Required work -> Read the data and repeat it in full, exactly.

[Saved data entries]
━━━━━━━━━━

Relaxed point defects in RuTeS (Pbca)

Each is one defect in a periodic cell, named by the atoms that it adds and removes. Nearby atoms may have rearranged, and its site needn't be the most stable one. Unless it was free, the lattice is the bulk crystal's, which may come from another functional.

One Te vacancy (Ru32S32Te31), relaxed in r2SCAN+rVV10:
95
Lattice="0 12.2913 0 0 -6.1456 -12.0669 -12.0803 18.4369 0" pbc="T T T"
S -2.251 -1.17 -11.275
S -0.759 1.939 -11.268
S -2.288 4.953 -11.293
S -6.79 8.052 -11.267
S -8.269 11.137 -11.294
S -6.839 14.201 -11.27
S -8.334 17.285 -11.259
S -0.567 -4.413 -11.148
Ru -0.146 4.057 -10.703
Ru -8.911 13.353 -10.674
Ru -0.058 -2.029 -10.624
Ru -2.943 1.069 -10.633
Ru -6.153 4.127 -10.628
Ru -2.912 7.174 -10.623
Ru -6.105 10.272 -10.638
Ru -8.987 19.513 -10.63
Te -3.766 3.433 -9.918
Te -5.303 6.503 -9.921
Te -3.712 9.561 -9.933
Te -5.321 12.642 -9.914
Te -9.8 15.689 -9.903
Te -11.359 18.784 -9.914
Te -9.812 21.926 -9.932
Te -0.721 -2.708 -8.154
Te -2.303 0.368 -8.181
Te -0.731 3.437 -8.214
Te -2.243 6.504 -8.197
Te -6.759 9.583 -8.187
Te -8.375 12.662 -8.196
Te -6.772 15.73 -8.171
Te -8.34 18.809 -8.184
Ru -3.099 4.138 -7.472
Ru -5.958 7.209 -7.469
Ru -9.144 10.293 -7.478
Ru -3.096 10.283 -7.472
Ru -5.977 13.354 -7.464
Ru -9.143 16.435 -7.454
Ru -12.003 19.511 -7.469
Ru -11.996 25.705 -7.353
S -3.763 8.054 -6.854
S -11.313 23.43 -6.88
S -5.285 4.991 -6.832
S -5.293 11.133 -6.833
S -9.817 14.24 -6.793
S -3.781 14.208 -6.83
S -11.33 17.299 -6.826
S -9.814 20.361 -6.836
S -0.761 7.286 -5.255
S -0.753 1.169 -5.241
S -2.266 4.227 -5.248
S -8.309 10.379 -5.248
S -2.27 10.383 -5.243
S -6.796 13.448 -5.234
S -8.306 16.532 -5.229
S -6.791 19.595 -5.242
Ru -0.079 -1.053 -4.599
Ru -0.082 5.109 -4.628
Ru -2.93 8.153 -4.618
Ru -6.121 11.225 -4.601
Ru -8.981 14.311 -4.585
Ru -2.943 14.301 -4.599
Ru -6.115 17.374 -4.602
Ru -8.984 20.456 -4.609
Te -3.732 5.778 -3.893
Te -5.316 8.85 -3.888
Te -3.744 11.929 -3.887
Te -5.318 14.998 -3.882
Te -9.782 18.085 -3.887
Te -11.365 21.154 -3.882
Te -9.782 24.224 -3.889
Te -11.362 27.307 -3.874
Te -2.311 8.853 -2.152
Te -0.731 11.946 -2.154
Te -6.753 18.067 -2.153
Te -8.347 21.149 -2.158
Te -2.285 2.7 -2.126
Te -0.715 5.782 -2.144
Te -6.767 11.925 -2.144
Te -8.342 14.999 -2.136
Ru -3.093 5.082 -1.437
Ru -3.11 11.221 -1.437
Ru -5.963 14.296 -1.43
Ru -9.13 17.382 -1.432
Ru -5.978 20.437 -1.429
Ru -11.99 20.45 -1.433
Ru -9.147 23.517 -1.423
Ru -12.024 26.601 -1.398
S -3.78 7.299 -0.796
S -5.306 10.37 -0.794
S -3.761 13.446 -0.78
S -5.276 16.513 -0.799
S -9.798 19.599 -0.799
S -11.333 22.646 -0.774
S -9.824 25.746 -0.781
S -11.332 28.857 -0.811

━━━━━━━━━━

Answer space ->
Relaxed point defects in RuTeS (Pbca)

Each is one defect in a periodic cell, named by the atoms that it adds and removes. Nearby atoms may have rearranged, and its site needn't be the most stable one. Unless it was free, the lattice is the bulk crystal's, which may come from another functional.

One Te vacancy (Ru32S32Te31), relaxed in r2SCAN+rVV10:
95
Lattice="0 12.2913 0 0 -6.1456 -12.0669 -12.0803 18.4369 0" pbc="T T T"
S -2.251 -1.17 -11.275
S -0.759 1.939 -11.268
S -2.288 4.953 -11.293
S -6.79 8.052 -11.267
S -8.269 11.137 -11.294
S -6.839 14.201 -11.27
S -8.334 17.285 -11.259
S -0.567 -4.413 -11.148
Ru -0.146 4.057 -10.703
Ru -8.911 13.353 -10.674
Ru -0.058 -2.029 -10.624
Ru -2.943 1.069 -10.633
Ru -6.153 4.127 -10.628
Ru -2.912 7.174 -10.623
Ru -6.105 10.272 -10.638
Ru -8.987 19.513 -10.63
Te -3.766 3.433 -9.918
Te -5.303 6.503 -9.921
Te -3.712 9.561 -9.933
Te -5.321 12.642 -9.914
Te -9.8 15.689 -9.903
Te -11.359 18.784 -9.914
Te -9.812 21.926 -9.932
Te -0.721 -2.708 -8.154
Te -2.303 0.368 -8.181
Te -0.731 3.437 -8.214
Te -2.243 6.504 -8.197
Te -6.759 9.583 -8.187
Te -8.375 12.662 -8.196
Te -6.772 15.73 -8.171
Te -8.34 18.809 -8.184
Ru -3.099 4.138 -7.472
Ru -5.958 7.209 -7.469
Ru -9.144 10.293 -7.478
Ru -3.096 10.283 -7.472
Ru -5.977 13.354 -7.464
Ru -9.143 16.435 -7.454
Ru -12.003 19.511 -7.469
Ru -11.996 25.705 -7.353
S -3.763 8.054 -6.854
S -11.313 23.43 -6.88
S -5.285 4.991 -6.832
S -5.293 11.133 -6.833
S -9.817 14.24 -6.793
S -3.781 14.208 -6.83
S -11.33 17.299 -6.826
S -9.814 20.361 -6.836
S -0.761 7.286 -5.255
S -0.753 1.169 -5.241
S -2.266 4.227 -5.248
S -8.309 10.379 -5.248
S -2.27 10.383 -5.243
S -6.796 13.448 -5.234
S -8.306 16.532 -5.229
S -6.791 19.595 -5.242
Ru -0.079 -1.053 -4.599
Ru -0.082 5.109 -4.628
Ru -2.93 8.153 -4.618
Ru -6.121 11.225 -4.601
Ru -8.981 14.311 -4.585
Ru -2.943 14.301 -4.599
Ru -6.115 17.374 -4.602
Ru -8.984 20.456 -4.609
Te -3.732 5.778 -3.893
Te -5.316 8.85 -3.888
Te -3.744 11.929 -3.887
Te -5.318 14.998 -3.882
Te -9.782 18.085 -3.887
Te -11.365 21.154 -3.882
Te -9.782 24.224 -3.889
Te -11.362 27.307 -3.874
Te -2.311 8.853 -2.152
Te -0.731 11.946 -2.154
Te -6.753 18.067 -2.153
Te -8.347 21.149 -2.158
Te -2.285 2.7 -2.126
Te -0.715 5.782 -2.144
Te -6.767 11.925 -2.144
Te -8.342 14.999 -2.136
Ru -3.093 5.082 -1.437
Ru -3.11 11.221 -1.437
Ru -5.963 14.296 -1.43
Ru -9.13 17.382 -1.432
Ru -5.978 20.437 -1.429
Ru -11.99 20.45 -1.433
Ru -9.147 23.517 -1.423
Ru -12.024 26.601 -1.398
S -3.78 7.299 -0.796
S -5.306 10.37 -0.794
S -3.761 13.446 -0.78
S -5.276 16.513 -0.799
S -9.798 19.599 -0.799
S -11.333 22.646 -0.774
S -9.824 25.746 -0.781
S -11.332 28.857 -0.811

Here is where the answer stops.